THE TASK:
Transcribe the data below verbatim from the line with "In26GaP27 in F-43m, N" to the line with "LuZn2Zr2F15 in R3c". Include both of those lines.

GIVEN RECORDS:
## pentacalcium trialuminate (Ca5Al6O14) [Cmc21], point defect O_{i}
ML-r2SCAN with HSE06 band edges results
remark: further charges may be stable
donor level (+1/0) above Ev: 0.92 eV

## Ga30OsSi9 [I4/m], (211) surface
an ML model of the study of adsorption in HSE06 (starting from r2SCAN's structures) results
E_ads(O) from HSE06: -0.51 eV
Approximate values from a learned model for materials that may not exist.

crystal & space group & method & result \\
\hline
Zr3Sn2S8 & C2/m & ML-r²SCAN & high-frequency dielectric constant 9.9 \\
Bi7AlGe6O24 & R3 & ML-r²SCAN & electron band mass 1.31 m₀ \\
* MgCu2SbAs in P4/nmm: ML-r2SCAN meta-GGA cohesion energy calculated with SO coupling 3.11 eV per atom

Neural-network predictions for possibly hypothetical materials.

interface of In0.9375Al0.0625As0.125P0.875 with GaAsSb (81.25% Sb) grown on InP(001) | ML-HSE06 + spin-orbit coupling (remark: this method failed a lab check) | ΔEc (GaAs0.1875Sb0.8125 relative to In0.9375Al0.0625As0.125P0.875): 0.36 eV
Hf2Si contact to AlGaN2 (0001) | ML-r2SCAN with HSE06 band edges (remark: this method failed a lab check) | electron injection barrier: 0.78 eV
monoclinic TaAl8Zn2 in C2/m, #12 | ML-r2SCAN | enthalpy of formation: -0.02 eV per atom
monoclinic Zr3Ta8N7 in C2/m, #12, (40-1) slab | ML-r2SCAN | surface energy γ: 2.31 J/m^2
In26GaP27 in F-43m, N on P's site | ML-HSE06 (remark: further charges may be stable) | ε(0/-) − Ev: 1.64 eV
monoclinic Mg5CdO6 in C2/m, #12, In substituting for Cd | ML-r2SCAN with HSE06 band edges (remark: further charges may be stable) | ε(+/0) − Ev: 4.37 eV
Pt3Sn(111) on LaPO4(001) (monazite structure) | ML-r2SCAN+rVV10 with HSE06 band edges | electron injection barrier: 3.88 eV
trigonal Hf3Hg2B5 in P-3m1, #164 | ML-r2SCAN | B0: 162 GPa
monoclinic lithium hexafluorohafnate in P21/c, #14 | ML-r2SCAN | predicted band gap Eg: 7.71 eV
amorphous Ge18Sb24Se58 | ML-r2SCAN+rVV10 (remark: a learned potential made the glass) | density ρ: 4.88 g/cc
trigonal lanthanum oxyselenide in P-3m1, #164, at 300 kelvin | ML-r2SCAN+rVV10 | isotope-pure lattice thermal conductivity (LTC): 11.2 W m-1 K-1
monoclinic ordered Zn0.4Mg0.6Se in P21, #4, (30-4) slab | ML-r2SCAN | valence band maximum below the vacuum level: 6.35 eV
LuZn2Zr2F15 in R3c | ML-PBE0 | static k value: 7.2
triclinic MoCuGe24Si32P6 in P1, #1, Mo-site vacancy | ML-r2SCAN with HSE06 band edges (remark: further charges may be stable) | ε(0/-) − Ev: 0.48 eV
melt-quenched amorphous Ge0.23Sb0.39Te0.16Se0.22 | ML-r2SCAN+rVV10 (remark: a learned potential made the glass) | formation energy per atom (E_form): 0.01 eV per atom
interface of InGaAs (93.75% In) with InAlAs (68.75% In) grown on InAs(001) | ML-HSE06 + spin-orbit coupling (remark: this method failed a lab check) | ΔEc (In0.6875Al0.3125As relative to In0.9375Ga0.0625As): 0.40 eV
W in Al at 800 K | ML-r2SCAN | segregation free energy at grain boundaries (ΔF_seg): -0.35 eV
melt-quenched amorphous Sn0.77Al0.13Zn0.1O1.84 | ML-r2SCAN+rVV10 (remark: a learned potential made the glass) | modulus of elasticity in tension: 131 GPa
cubic copper in Fm-3m, #225, dilute Y solute | ML-r2SCAN | heat of solution ΔH_sol from the pure element: 1.07 eV
GeSe (001) [Pnma]/BaMg2Bi2 (0001) [P-3m1] interface | ML-r2SCAN+rVV10 with HSE06 band edges | ΔEv (GeSe relative to BaMg2Bi2): -0.88 eV
Co2AsP3 in P21, P on As's site | ML-HSE06 (remark: further charges may be stable) | ε(+/0) − Ev: 0.19 eV
film of Cu (001) on B-ended AlB2 (10−14) | ML-r2SCAN+rVV10 (remark: this method failed a lab check) | work of separation W_sep: 2.95 J/m^2
triclinic Li4Ca16Sc3PO22 in P-1, #2 | ML-r2SCAN | static k value: 18.7
tetragonal Tb4P3S in I4/mmm, #139 | ML-r2SCAN+rVV10 | G: 68 GPa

REPLY TO THE TASK:
In26GaP27 in F-43m, N on P's site | ML-HSE06 (remark: further charges may be stable) | ε(0/-) − Ev: 1.64 eV
monoclinic Mg5CdO6 in C2/m, #12, In substituting for Cd | ML-r2SCAN with HSE06 band edges (remark: further charges may be stable) | ε(+/0) − Ev: 4.37 eV
Pt3Sn(111) on LaPO4(001) (monazite structure) | ML-r2SCAN+rVV10 with HSE06 band edges | electron injection barrier: 3.88 eV
trigonal Hf3Hg2B5 in P-3m1, #164 | ML-r2SCAN | B0: 162 GPa
monoclinic lithium hexafluorohafnate in P21/c, #14 | ML-r2SCAN | predicted band gap Eg: 7.71 eV
amorphous Ge18Sb24Se58 | ML-r2SCAN+rVV10 (remark: a learned potential made the glass) | density ρ: 4.88 g/cc
trigonal lanthanum oxyselenide in P-3m1, #164, at 300 kelvin | ML-r2SCAN+rVV10 | isotope-pure lattice thermal conductivity (LTC): 11.2 W m-1 K-1
monoclinic ordered Zn0.4Mg0.6Se in P21, #4, (30-4) slab | ML-r2SCAN | valence band maximum below the vacuum level: 6.35 eV
LuZn2Zr2F15 in R3c | ML-PBE0 | static k value: 7.2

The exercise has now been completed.